WHAT IS EXPECTED ->
Extract, without alteration, each line from the start of the listing to the line bearing "2 cells of AgBr(100)".

INFORMATION ->
Relaxed structures: Fm-3m AgBr(100) on Pnma CaSnO3(010)

2 cells of AgBr(100) on 1 of CaSnO3(010), with [010] along [001]; the film is strained by −1.0% and −4.0% in the plane and +2.8% along its normal. The learned potential PET-MAD placed the film on the substrate, for up to three pairs of terminations. DFT then relaxed up to 6 Å on each side of the interface, with the rest of the substrate held and the rest of the film rigid, and the same atoms of each slab alone.

The interface (16 Ag, 16 Br, 10 Ca, 30 O and 10 Sn atoms), relaxed in r2SCAN+rVV10:
82
Lattice="5.5101 0 0 0 5.6828 0 0 0 56" pbc="T T F"
O 3.226 2.615 7.332
O 5.038 5.455 7.334
Ca 2.883 0.353 7.522
Ca 5.385 3.196 7.522
O 1.038 1.751 8.898
O 1.718 4.591 8.899
Sn 0.018 0.011 9.29
Sn 2.738 2.852 9.289
O 3.804 1.102 9.711
O 4.463 3.944 9.711
O 0.571 0.222 11.264
Ca 5.439 2.531 11.278
O 2.184 3.063 11.264
Ca 2.826 5.372 11.278
O 3.842 1.141 12.807
O 4.423 3.982 12.807
Sn 0 0 13.232
Sn 2.755 2.841 13.232
O 1.087 1.7 13.658
O 1.668 4.542 13.658
Ca 2.678 0.306 15.204
O 3.325 2.624 15.204
Ca 0.077 3.147 15.204
O 4.94 5.465 15.204
O 1.087 1.7 16.75
O 1.668 4.542 16.75
Sn 0 0 17.175
Sn 2.755 2.841 17.175
O 3.842 1.141 17.601
O 4.423 3.982 17.601
O 0.57 0.218 19.146
Ca 5.433 2.535 19.146
O 2.185 3.059 19.146
Ca 2.832 5.377 19.146
O 3.848 1.144 20.679
O 4.416 3.985 20.679
Sn 2.753 2.834 21.11
Sn 0 5.676 21.11
O 1.093 1.687 21.555
O 1.66 4.528 21.555
Ca 2.664 0.29 23.12
O 3.323 2.622 23.072
Ca 0.088 3.131 23.119
O 4.94 5.464 23.072
O 1.135 1.635 24.661
O 1.616 4.477 24.661
Sn 5.465 0.009 25.027
Sn 2.796 2.85 25.027
O 3.742 1.043 25.367
O 4.519 3.884 25.368
Ag 2.858 0.042 27.26
Ag 5.399 2.883 27.262
Br 0.175 0.154 27.821
Br 2.571 2.996 27.82
Br 2.778 0.123 30.639
Br 5.459 2.966 30.636
Ag 0.026 0.127 30.766
Ag 2.701 2.966 30.765
Ag 2.727 0.099 33.628
Br 5.482 0.099 33.628
Br 2.727 2.941 33.628
Ag 5.482 2.941 33.628
Br 2.727 0.099 36.58
Ag 5.482 0.099 36.58
Ag 2.727 2.941 36.58
Br 5.482 2.941 36.58
Ag 2.727 0.099 39.531
Br 5.482 0.099 39.531
Br 2.727 2.941 39.531
Ag 5.482 2.941 39.531
Br 2.727 0.099 42.482
Ag 5.482 0.099 42.482
Ag 2.727 2.941 42.482
Br 5.482 2.941 42.482
Br 5.479 0.098 45.351
Br 2.724 2.939 45.351
Ag 2.72 0.093 45.76
Ag 5.475 2.934 45.76
Ag 5.484 0.109 48.149
Ag 2.728 2.95 48.149
Br 2.73 0.112 48.613
Br 5.485 2.953 48.613

The strained slab of Fm-3m AgBr(100) alone (16 Ag and 16 Br atoms), relaxed in r2SCAN+rVV10:
32
Lattice="5.5101 0 0 0 5.6828 0 0 0 34.56" pbc="T T F"
Br 0.478 0.634 6.743
Br 3.238 3.478 6.731
Ag 3.281 0.72 7.353
Ag 0.533 3.557 7.356
Ag 5.408 0.014 9.51
Ag 2.651 2.855 9.489
Br 2.668 0.033 9.993
Br 5.423 2.875 9.995
Ag 2.708 0.07 12.881
Br 5.463 0.07 12.881
Br 2.708 2.911 12.881
Ag 5.463 2.911 12.881
Br 2.708 0.07 15.833
Ag 5.463 0.07 15.833
Ag 2.708 2.911 15.833
Br 5.463 2.911 15.833
Ag 2.708 0.07 18.784
Br 5.463 0.07 18.784
Br 2.708 2.911 18.784
Ag 5.463 2.911 18.784
Br 2.708 0.07 21.735
Ag 5.463 0.07 21.735
Ag 2.708 2.911 21.735
Br 5.463 2.911 21.735
Br 5.46 0.068 24.604
Br 2.704 2.91 24.604
Ag 2.7 0.064 25.013
Ag 5.455 2.905 25.013
Ag 5.464 0.079 27.402
Ag 2.708 2.921 27.402
Br 2.71 0.082 27.866
Br 5.465 2.923 27.866

The interface (16 Ag, 16 Br, 10 Ca, 30 O and 10 Sn atoms), relaxed in r2SCAN+rVV10:
82
Lattice="5.5101 0 0 0 5.6828 0 0 0 56" pbc="T T F"
O 3.768 1.106 7.164
O 4.495 3.949 7.163
Sn 5.419 0.029 7.575
Sn 2.847 2.871 7.574
O 1.173 1.613 7.913
O 1.582 4.454 7.914
Ca 2.654 0.288 9.446
Ca 0.101 3.129 9.446
O 3.332 2.624 9.528
O 4.933 5.465 9.529
O 1.091 1.69 11.032
O 1.663 4.531 11.033
Sn 2.755 2.835 11.487
Sn 0 5.676 11.488
O 3.842 1.141 11.911
O 4.423 3.982 11.911
O 0.57 0.218 13.456
Ca 5.433 2.535 13.456
O 2.185 3.059 13.456
Ca 2.832 5.377 13.456
O 3.842 1.141 15.002
O 4.423 3.982 15.002
Sn 0 0 15.428
Sn 2.755 2.841 15.428
O 1.087 1.7 15.853
O 1.668 4.542 15.853
Ca 2.678 0.306 17.399
O 3.325 2.624 17.399
Ca 0.077 3.147 17.399
O 4.94 5.465 17.399
O 1.087 1.7 18.945
O 1.668 4.542 18.945
Sn 0 0 19.37
Sn 2.755 2.841 19.37
O 3.842 1.141 19.796
O 4.423 3.982 19.796
O 0.575 0.223 21.336
Ca 5.431 2.53 21.328
O 2.179 3.065 21.336
Ca 2.833 5.372 21.327
O 3.82 1.121 22.878
O 4.442 3.963 22.878
Sn 0.012 0.008 23.308
Sn 2.74 2.849 23.308
O 1.061 1.723 23.727
O 1.691 4.564 23.727
Ca 2.829 0.343 25.122
Ca 5.433 3.184 25.122
O 3.256 2.605 25.257
O 5.005 5.447 25.257
Ag 5.457 0.133 27.508
Ag 2.787 2.978 27.5
Br 2.672 0.062 28.013
Br 0.064 2.902 28.014
Br 5.477 0.074 30.82
Br 2.757 2.916 30.822
Ag 2.721 0.077 30.959
Ag 0.002 2.919 30.96
Br 2.734 0.065 33.82
Ag 5.489 0.065 33.82
Ag 2.734 2.907 33.82
Br 5.489 2.907 33.82
Ag 2.734 0.065 36.771
Br 5.489 0.065 36.771
Br 2.734 2.907 36.771
Ag 5.489 2.907 36.771
Br 2.734 0.065 39.722
Ag 5.489 0.065 39.722
Ag 2.734 2.907 39.722
Br 5.489 2.907 39.722
Ag 2.734 0.065 42.674
Br 5.489 0.065 42.674
Br 2.734 2.907 42.674
Ag 5.489 2.907 42.674
Br 2.731 0.064 45.543
Br 5.486 2.905 45.543
Ag 5.482 0.059 45.951
Ag 2.727 2.9 45.951
Ag 2.735 0.075 48.34
Ag 5.49 2.916 48.34
Br 5.491 0.078 48.804
Br 2.736 2.919 48.804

SOLUTION ->
Relaxed structures: Fm-3m AgBr(100) on Pnma CaSnO3(010)

2 cells of AgBr(100) on 1 of CaSnO3(010), with [010] along [001]; the film is strained by −1.0% and −4.0% in the plane and +2.8% along its normal. The learned potential PET-MAD placed the film on the substrate, for up to three pairs of terminations. DFT then relaxed up to 6 Å on each side of the interface, with the rest of the substrate held and the rest of the film rigid, and the same atoms of each slab alone.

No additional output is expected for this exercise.